▸ TASK GOAL: Produce as output only the lines below starting at the line with "cubic LaMg2 (110)" and continuing through the line with "cubic CsPbF3 (110)", each one exactly as written.

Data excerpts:
○ ○ ○

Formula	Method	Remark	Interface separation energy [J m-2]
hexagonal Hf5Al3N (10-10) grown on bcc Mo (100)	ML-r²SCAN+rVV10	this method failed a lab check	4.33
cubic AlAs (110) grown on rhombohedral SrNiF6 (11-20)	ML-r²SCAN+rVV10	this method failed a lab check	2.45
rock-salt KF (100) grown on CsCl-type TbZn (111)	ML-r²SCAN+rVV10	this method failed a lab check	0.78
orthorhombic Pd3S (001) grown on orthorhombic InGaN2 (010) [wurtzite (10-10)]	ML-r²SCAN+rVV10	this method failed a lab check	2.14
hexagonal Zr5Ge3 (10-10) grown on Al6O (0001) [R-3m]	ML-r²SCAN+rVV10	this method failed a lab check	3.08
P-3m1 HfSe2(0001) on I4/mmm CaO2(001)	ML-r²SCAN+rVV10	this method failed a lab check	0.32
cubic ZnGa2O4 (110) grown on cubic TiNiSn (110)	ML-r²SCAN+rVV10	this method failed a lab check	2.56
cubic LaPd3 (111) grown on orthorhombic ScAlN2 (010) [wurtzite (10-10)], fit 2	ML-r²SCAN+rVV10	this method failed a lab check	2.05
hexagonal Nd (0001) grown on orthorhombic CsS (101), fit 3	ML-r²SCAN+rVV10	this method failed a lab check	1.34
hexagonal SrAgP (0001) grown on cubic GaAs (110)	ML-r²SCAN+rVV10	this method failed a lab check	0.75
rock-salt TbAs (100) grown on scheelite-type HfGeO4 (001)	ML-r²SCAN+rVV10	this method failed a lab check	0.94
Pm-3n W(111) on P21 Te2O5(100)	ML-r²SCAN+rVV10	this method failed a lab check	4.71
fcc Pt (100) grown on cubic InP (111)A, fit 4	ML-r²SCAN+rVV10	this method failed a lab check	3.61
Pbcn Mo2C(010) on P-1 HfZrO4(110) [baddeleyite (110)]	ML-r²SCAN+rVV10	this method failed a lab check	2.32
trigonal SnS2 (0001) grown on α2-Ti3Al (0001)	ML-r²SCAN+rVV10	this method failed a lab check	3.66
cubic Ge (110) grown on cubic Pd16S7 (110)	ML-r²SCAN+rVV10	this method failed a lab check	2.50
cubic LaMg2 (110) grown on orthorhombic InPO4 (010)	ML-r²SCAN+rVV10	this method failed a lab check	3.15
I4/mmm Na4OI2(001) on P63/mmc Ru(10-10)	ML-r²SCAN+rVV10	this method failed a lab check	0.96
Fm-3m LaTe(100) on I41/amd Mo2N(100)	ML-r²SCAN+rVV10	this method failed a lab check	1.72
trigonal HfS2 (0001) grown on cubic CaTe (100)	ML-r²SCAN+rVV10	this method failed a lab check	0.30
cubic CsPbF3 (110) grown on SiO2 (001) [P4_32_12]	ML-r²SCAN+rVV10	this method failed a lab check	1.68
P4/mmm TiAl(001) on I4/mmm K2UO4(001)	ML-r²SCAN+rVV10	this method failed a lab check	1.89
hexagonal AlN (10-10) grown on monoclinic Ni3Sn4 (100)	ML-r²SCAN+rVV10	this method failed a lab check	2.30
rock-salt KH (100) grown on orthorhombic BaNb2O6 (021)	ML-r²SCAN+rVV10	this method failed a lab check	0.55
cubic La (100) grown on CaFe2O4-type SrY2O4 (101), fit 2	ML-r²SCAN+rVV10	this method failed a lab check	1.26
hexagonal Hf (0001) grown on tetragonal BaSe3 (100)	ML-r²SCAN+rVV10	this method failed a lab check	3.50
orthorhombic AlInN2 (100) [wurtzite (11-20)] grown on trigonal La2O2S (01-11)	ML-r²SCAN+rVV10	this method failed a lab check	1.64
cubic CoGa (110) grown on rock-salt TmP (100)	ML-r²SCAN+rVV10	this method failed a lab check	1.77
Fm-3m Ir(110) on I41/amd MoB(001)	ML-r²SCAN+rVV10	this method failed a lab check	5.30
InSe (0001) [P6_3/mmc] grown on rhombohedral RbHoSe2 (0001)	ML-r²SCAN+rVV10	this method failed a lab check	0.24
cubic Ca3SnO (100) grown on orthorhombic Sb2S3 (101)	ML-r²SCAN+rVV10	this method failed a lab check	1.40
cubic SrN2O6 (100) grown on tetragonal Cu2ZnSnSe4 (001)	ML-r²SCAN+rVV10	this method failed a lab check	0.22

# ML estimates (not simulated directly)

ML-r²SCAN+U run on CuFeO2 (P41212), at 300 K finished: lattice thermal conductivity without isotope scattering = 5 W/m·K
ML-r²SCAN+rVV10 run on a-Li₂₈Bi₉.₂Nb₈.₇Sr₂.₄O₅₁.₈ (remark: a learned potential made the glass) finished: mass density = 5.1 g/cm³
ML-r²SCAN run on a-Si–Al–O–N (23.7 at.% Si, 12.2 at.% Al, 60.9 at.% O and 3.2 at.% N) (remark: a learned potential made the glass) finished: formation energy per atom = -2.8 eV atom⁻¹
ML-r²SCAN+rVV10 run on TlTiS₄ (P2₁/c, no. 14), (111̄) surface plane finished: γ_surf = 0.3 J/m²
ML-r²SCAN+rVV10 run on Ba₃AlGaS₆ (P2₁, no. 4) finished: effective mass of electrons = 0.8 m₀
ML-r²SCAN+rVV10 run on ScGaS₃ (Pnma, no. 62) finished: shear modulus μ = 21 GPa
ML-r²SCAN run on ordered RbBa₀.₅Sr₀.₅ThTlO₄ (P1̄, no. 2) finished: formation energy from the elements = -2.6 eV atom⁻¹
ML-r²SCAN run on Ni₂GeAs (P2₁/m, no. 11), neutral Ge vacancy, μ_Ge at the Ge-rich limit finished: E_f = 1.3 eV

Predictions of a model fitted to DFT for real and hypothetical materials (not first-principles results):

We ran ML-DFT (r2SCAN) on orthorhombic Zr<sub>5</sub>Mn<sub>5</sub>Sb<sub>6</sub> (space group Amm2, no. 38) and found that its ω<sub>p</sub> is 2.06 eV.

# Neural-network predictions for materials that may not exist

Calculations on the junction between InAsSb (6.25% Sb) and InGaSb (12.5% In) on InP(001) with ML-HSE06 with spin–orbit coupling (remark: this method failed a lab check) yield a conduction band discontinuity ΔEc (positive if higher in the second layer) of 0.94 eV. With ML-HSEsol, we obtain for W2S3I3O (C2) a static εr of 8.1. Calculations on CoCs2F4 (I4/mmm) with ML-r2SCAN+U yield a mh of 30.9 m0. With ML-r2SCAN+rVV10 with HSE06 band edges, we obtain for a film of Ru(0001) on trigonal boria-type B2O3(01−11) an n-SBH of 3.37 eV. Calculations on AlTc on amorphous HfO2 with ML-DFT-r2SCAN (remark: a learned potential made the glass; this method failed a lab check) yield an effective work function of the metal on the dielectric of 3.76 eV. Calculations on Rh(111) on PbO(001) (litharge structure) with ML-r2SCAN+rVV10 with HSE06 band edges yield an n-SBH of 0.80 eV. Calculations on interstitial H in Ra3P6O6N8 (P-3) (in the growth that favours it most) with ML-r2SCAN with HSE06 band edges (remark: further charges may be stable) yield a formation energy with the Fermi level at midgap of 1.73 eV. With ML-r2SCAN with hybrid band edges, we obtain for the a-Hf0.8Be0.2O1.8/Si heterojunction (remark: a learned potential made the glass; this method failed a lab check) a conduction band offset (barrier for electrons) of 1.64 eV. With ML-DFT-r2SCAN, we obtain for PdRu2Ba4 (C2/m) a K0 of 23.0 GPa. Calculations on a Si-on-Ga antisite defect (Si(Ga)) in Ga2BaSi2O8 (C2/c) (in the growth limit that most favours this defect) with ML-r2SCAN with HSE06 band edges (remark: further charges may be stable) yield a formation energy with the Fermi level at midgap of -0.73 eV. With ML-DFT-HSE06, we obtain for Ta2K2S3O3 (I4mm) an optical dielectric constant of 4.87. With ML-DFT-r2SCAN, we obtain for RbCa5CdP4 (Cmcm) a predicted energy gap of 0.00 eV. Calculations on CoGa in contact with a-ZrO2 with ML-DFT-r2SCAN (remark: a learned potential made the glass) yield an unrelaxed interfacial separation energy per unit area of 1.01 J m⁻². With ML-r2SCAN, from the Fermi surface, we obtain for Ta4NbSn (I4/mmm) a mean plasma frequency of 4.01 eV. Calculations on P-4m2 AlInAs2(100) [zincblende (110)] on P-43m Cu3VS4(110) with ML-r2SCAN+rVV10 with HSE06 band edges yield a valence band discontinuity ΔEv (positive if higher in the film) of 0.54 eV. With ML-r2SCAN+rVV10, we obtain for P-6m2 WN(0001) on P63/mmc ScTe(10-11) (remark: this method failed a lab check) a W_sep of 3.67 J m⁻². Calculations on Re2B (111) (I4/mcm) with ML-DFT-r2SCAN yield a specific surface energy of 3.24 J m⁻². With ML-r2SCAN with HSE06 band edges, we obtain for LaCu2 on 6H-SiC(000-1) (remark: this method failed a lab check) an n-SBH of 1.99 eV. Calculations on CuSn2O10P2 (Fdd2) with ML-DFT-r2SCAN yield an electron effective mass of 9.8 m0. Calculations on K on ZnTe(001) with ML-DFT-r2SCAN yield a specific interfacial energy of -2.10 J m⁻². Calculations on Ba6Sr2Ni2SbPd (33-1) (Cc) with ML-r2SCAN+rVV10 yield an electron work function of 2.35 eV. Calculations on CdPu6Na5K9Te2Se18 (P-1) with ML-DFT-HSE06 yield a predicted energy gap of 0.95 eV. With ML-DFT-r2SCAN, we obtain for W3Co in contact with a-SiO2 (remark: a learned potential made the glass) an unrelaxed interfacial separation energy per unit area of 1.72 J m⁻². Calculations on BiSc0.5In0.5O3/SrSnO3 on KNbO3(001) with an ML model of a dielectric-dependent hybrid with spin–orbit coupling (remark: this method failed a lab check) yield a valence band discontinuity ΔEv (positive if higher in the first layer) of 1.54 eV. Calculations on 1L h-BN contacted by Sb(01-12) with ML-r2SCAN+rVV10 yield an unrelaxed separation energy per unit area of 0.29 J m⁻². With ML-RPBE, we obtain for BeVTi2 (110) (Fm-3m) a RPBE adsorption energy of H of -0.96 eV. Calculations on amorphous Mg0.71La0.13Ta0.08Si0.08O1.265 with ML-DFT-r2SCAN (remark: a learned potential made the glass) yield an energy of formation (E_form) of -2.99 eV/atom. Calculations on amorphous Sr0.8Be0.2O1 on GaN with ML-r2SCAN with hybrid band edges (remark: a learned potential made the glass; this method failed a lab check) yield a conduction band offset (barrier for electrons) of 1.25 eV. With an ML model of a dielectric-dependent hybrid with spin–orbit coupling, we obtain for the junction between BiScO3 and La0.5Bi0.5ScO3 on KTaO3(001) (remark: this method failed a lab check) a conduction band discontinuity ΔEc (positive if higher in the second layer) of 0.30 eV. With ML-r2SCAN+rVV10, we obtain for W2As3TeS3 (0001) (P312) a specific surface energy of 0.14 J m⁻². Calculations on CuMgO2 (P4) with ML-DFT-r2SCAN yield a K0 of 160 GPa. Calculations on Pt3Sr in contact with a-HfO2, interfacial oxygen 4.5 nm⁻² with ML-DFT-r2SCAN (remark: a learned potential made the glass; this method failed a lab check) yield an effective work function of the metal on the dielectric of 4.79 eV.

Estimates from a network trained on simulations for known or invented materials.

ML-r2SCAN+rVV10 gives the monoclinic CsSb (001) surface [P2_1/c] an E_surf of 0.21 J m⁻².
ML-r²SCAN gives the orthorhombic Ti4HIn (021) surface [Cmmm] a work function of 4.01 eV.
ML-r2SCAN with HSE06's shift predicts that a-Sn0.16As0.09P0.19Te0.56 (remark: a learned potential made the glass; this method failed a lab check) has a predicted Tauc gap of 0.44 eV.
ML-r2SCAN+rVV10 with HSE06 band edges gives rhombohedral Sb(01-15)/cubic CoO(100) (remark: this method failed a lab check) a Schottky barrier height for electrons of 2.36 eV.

○ ○ ○

▸ ANSWER SPACE:
cubic LaMg2 (110) grown on orthorhombic InPO4 (010)	ML-r²SCAN+rVV10	this method failed a lab check	3.15
I4/mmm Na4OI2(001) on P63/mmc Ru(10-10)	ML-r²SCAN+rVV10	this method failed a lab check	0.96
Fm-3m LaTe(100) on I41/amd Mo2N(100)	ML-r²SCAN+rVV10	this method failed a lab check	1.72
trigonal HfS2 (0001) grown on cubic CaTe (100)	ML-r²SCAN+rVV10	this method failed a lab check	0.30
cubic CsPbF3 (110) grown on SiO2 (001) [P4_32_12]	ML-r²SCAN+rVV10	this method failed a lab check	1.68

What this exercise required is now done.